*TASK TO CARRY OUT*
Which lines run from the line containing "interface between CuAu(101)" through the end of the records below? Reproduce them exactly, and nothing else.

*MATERIAL TO PROCESS*

◆ ◆ ◆ ◆ ◆

Machine-learning estimates, not calculations

Fm-3m InTe(111) on Pm-3m Cu3Au(100) by surrogate r2SCAN+rVV10 -> work of separation 1.7 J/m²
hexagonal Ti$_5$Si$_3$(10$\bar{1}$0)/orthorhombic OsP$_2$(010) by surrogate r2SCAN+rVV10 (remark: this method failed a lab check: work of separation) -> work of separation 3.8 J/m²
orthorhombic BaPd(010)/monoclinic BaBiO$_3$(111) by surrogate r2SCAN+rVV10 (remark: this method failed a lab check: work of separation) -> work of separation 1.86 J/m²
interface between Fe(110) and TiAl-terminated Ti$_3$AlC(001) by surrogate r2SCAN+rVV10 (remark: this method has passed no lab check, and failed one on pairs that react) -> work of separation 3.77 J/m²
hexagonal BaAg$_5$(0001)/tetragonal CoPt(001) by surrogate r2SCAN+rVV10 -> work of separation 2.62 J/m²
hexagonal Nb$_2$AlC(10$\bar{1}$0)/tetragonal Ca$_4$Sb$_2$O(001) by surrogate r2SCAN+rVV10 (remark: this method failed a lab check: work of separation) -> work of separation 1.23 J/m²
cubic ScPd$_3$(100)/cubic BaSnO$_3$(110) by surrogate r2SCAN+rVV10 (remark: this method failed a lab check: work of separation) -> work of separation 2.34 J/m²
interface between K(110) and TiSi-terminated Ti$_5$Si$_3$(0001) by surrogate r2SCAN+rVV10 (remark: this method has passed no lab check, and failed one on pairs that react) -> work of separation 0.97 J/m²
P63/mmc AlTi4N3(0001) on P63/mmc PdTe(0001) by surrogate r2SCAN+rVV10 -> work of separation 3.62 J/m²
cubic SmRh(110)/cubic LaBi(100) by surrogate r2SCAN+rVV10 -> work of separation 1.54 J/m²
tetragonal Pd$_4$Se(001)/rhombohedral SnSb$_2$Te$_4$(0001) by surrogate r2SCAN+rVV10 (remark: this method failed a lab check: work of separation) -> work of separation 1.88 J/m²
cubic ZnSe(110)/trigonal SrMg$_2$Bi$_2$(0001) by surrogate r2SCAN+rVV10 -> work of separation 0.63 J/m²
orthorhombic Ca$_2$Ge(011)/cubic BeSe(110) by surrogate r2SCAN+rVV10 -> work of separation 0.84 J/m²
tetragonal TiAl(001)/orthorhombic Ru$_4$Si$_3$(001) by surrogate r2SCAN+rVV10 -> work of separation 4.76 J/m²
interface between Cu(001) and PdCoO$_2$(01$\bar{1}$2) by surrogate r2SCAN+rVV10 (remark: this method has passed no lab check, and failed one on pairs that react) -> work of separation 2.28 J/m²
cubic CuS$_2$(110)/cubic KMgF$_3$(110) by surrogate r2SCAN+rVV10 (remark: this method failed a lab check: work of separation) -> work of separation 0.63 J/m²
cubic Ir(100)/monoclinic TaTe$_2$(20$\bar{1}$) by surrogate r2SCAN+rVV10 -> work of separation 1.84 J/m²
trigonal Ni$_2$In$_3$(0001)/tetragonal BaTe$_2$(100) by surrogate r2SCAN+rVV10 (remark: this method failed a lab check: work of separation) -> work of separation 1.1 J/m²
tetragonal CaWO$_4$(112)/trigonal SiO$_2$(01$\bar{1}$1) by surrogate r2SCAN+rVV10 -> work of separation 1.33 J/m²
orthorhombic YAlO$_3$(100)/tetragonal GeO$_2$(110) by surrogate r2SCAN+rVV10 -> work of separation 0.96 J/m²
interface between Zn(0001) and V$_2$O$_5$(001) by surrogate r2SCAN+rVV10 (remark: this method failed a lab check: a work of adhesion's change between two substrates) -> work of separation 0.66 J/m²
cubic Nb(100)/rhombohedral MgTiO$_3$(01$\bar{1}$2) by surrogate r2SCAN+rVV10 (remark: this method failed a lab check: work of separation) -> work of separation 2.22 J/m²
hexagonal Ti(0001)/cubic HfN(100) by surrogate r2SCAN+rVV10 -> work of separation 3.71 J/m²
trigonal Zr$_5$Te$_6$(10$\bar{1}$0)/cubic Pt(100) by surrogate r2SCAN+rVV10 -> work of separation 3.52 J/m²
hexagonal Nb$_3$S$_4$(10$\bar{1}$0)/trigonal HfSe$_2$(0001) by surrogate r2SCAN+rVV10 (remark: this method failed a lab check: work of separation) -> work of separation 1.04 J/m²
tetragonal BaO$_2$(001)/orthorhombic SiSe$_2$(010) by surrogate r2SCAN+rVV10 -> work of separation 0.26 J/m²
orthorhombic BaTiO$_3$(010)/hexagonal SrIn$_2$P$_2$(10$\bar{1}$0) by surrogate r2SCAN+rVV10 -> work of separation 0.63 J/m²
cubic MgS(100)/cubic BaS(100) by surrogate r2SCAN+rVV10 -> work of separation 0.44 J/m²
cubic LaZn(110)/orthorhombic ZrO$_2$(110) by surrogate r2SCAN+rVV10 (remark: this method failed a lab check: work of separation) -> work of separation 2.68 J/m²
interface between CuAu(101) and LaAlO$_3$(10$\bar{1}$4) by surrogate r2SCAN+rVV10 (remark: this method failed a lab check: a work of adhesion's change between two substrates) -> work of separation 1.18 J/m²
I4/mcm Mo5Ge3(110) on Fm-3m NbC(100) by surrogate r2SCAN+rVV10 -> work of separation 2.58 J/m²
orthorhombic Ir$_2$Si(010)/hexagonal Hf$_5$Ge$_3$(10$\bar{1}$0) by surrogate r2SCAN+rVV10 -> work of separation 5.36 J/m²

◆ ◆ ◆ ◆ ◆

*OUTPUT*
interface between CuAu(101) and LaAlO$_3$(10$\bar{1}$4) by surrogate r2SCAN+rVV10 (remark: this method failed a lab check: a work of adhesion's change between two substrates) -> work of separation 1.18 J/m²
I4/mcm Mo5Ge3(110) on Fm-3m NbC(100) by surrogate r2SCAN+rVV10 -> work of separation 2.58 J/m²
orthorhombic Ir$_2$Si(010)/hexagonal Hf$_5$Ge$_3$(10$\bar{1}$0) by surrogate r2SCAN+rVV10 -> work of separation 5.36 J/m²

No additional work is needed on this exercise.